**About this exercise**
The response must contain every line below in which "group" appears.

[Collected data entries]
--
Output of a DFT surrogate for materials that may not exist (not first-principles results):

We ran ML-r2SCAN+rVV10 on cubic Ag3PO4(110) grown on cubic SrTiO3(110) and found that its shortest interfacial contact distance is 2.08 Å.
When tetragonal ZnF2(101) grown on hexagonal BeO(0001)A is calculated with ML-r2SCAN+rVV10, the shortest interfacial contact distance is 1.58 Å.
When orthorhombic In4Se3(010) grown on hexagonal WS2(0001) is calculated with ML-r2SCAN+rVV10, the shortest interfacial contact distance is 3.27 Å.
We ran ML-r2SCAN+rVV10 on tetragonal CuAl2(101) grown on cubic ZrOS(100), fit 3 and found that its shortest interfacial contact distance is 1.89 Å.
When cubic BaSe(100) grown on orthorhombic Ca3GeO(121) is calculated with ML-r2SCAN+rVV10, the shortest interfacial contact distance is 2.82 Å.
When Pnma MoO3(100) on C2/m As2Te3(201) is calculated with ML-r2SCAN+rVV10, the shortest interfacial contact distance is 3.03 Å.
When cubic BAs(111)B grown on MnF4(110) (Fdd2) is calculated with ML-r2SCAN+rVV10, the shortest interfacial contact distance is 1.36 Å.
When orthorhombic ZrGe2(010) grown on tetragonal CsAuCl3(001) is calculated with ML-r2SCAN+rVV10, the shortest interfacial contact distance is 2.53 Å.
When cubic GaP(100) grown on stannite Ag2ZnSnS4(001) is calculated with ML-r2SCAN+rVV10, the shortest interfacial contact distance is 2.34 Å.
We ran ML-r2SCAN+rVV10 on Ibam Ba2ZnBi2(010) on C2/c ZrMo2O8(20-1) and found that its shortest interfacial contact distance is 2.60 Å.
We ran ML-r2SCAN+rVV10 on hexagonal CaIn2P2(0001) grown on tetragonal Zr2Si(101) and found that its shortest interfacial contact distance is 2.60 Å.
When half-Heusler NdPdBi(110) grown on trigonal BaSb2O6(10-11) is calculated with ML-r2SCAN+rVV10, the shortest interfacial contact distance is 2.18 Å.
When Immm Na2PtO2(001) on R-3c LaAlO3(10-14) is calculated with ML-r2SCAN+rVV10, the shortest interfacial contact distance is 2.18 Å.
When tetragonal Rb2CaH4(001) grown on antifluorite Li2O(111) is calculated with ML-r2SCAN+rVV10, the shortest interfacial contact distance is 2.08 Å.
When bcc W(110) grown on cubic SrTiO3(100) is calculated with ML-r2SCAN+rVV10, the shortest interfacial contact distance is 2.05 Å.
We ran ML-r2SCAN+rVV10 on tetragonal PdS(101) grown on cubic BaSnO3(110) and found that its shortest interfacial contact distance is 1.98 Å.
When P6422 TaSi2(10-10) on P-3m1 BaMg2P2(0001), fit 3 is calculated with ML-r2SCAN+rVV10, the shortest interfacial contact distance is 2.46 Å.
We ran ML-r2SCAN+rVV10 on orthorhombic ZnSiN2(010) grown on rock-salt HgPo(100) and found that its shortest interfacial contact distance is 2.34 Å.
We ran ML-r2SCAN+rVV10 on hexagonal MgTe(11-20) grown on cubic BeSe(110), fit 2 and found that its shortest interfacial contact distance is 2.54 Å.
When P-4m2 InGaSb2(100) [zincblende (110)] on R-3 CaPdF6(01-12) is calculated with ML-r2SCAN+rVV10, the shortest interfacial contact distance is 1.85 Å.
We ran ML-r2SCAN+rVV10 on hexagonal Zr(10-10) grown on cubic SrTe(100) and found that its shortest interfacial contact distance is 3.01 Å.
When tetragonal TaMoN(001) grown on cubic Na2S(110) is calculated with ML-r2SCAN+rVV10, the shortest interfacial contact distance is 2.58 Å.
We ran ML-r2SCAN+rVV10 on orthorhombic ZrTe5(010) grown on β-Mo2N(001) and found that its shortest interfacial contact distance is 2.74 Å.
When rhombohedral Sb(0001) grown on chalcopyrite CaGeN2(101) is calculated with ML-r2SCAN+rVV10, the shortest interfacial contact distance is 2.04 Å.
--
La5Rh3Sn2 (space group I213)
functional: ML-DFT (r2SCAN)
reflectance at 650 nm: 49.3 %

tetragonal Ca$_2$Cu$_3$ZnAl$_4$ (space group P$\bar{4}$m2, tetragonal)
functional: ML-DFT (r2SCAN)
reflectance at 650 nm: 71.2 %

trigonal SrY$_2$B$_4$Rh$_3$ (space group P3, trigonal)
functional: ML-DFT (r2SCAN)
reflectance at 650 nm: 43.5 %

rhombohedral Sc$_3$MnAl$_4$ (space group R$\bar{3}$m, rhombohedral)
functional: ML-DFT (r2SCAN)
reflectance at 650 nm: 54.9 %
--
**Written reply**
La5Rh3Sn2 (space group I213)
tetragonal Ca$_2$Cu$_3$ZnAl$_4$ (space group P$\bar{4}$m2, tetragonal)
trigonal SrY$_2$B$_4$Rh$_3$ (space group P3, trigonal)
rhombohedral Sc$_3$MnAl$_4$ (space group R$\bar{3}$m, rhombohedral)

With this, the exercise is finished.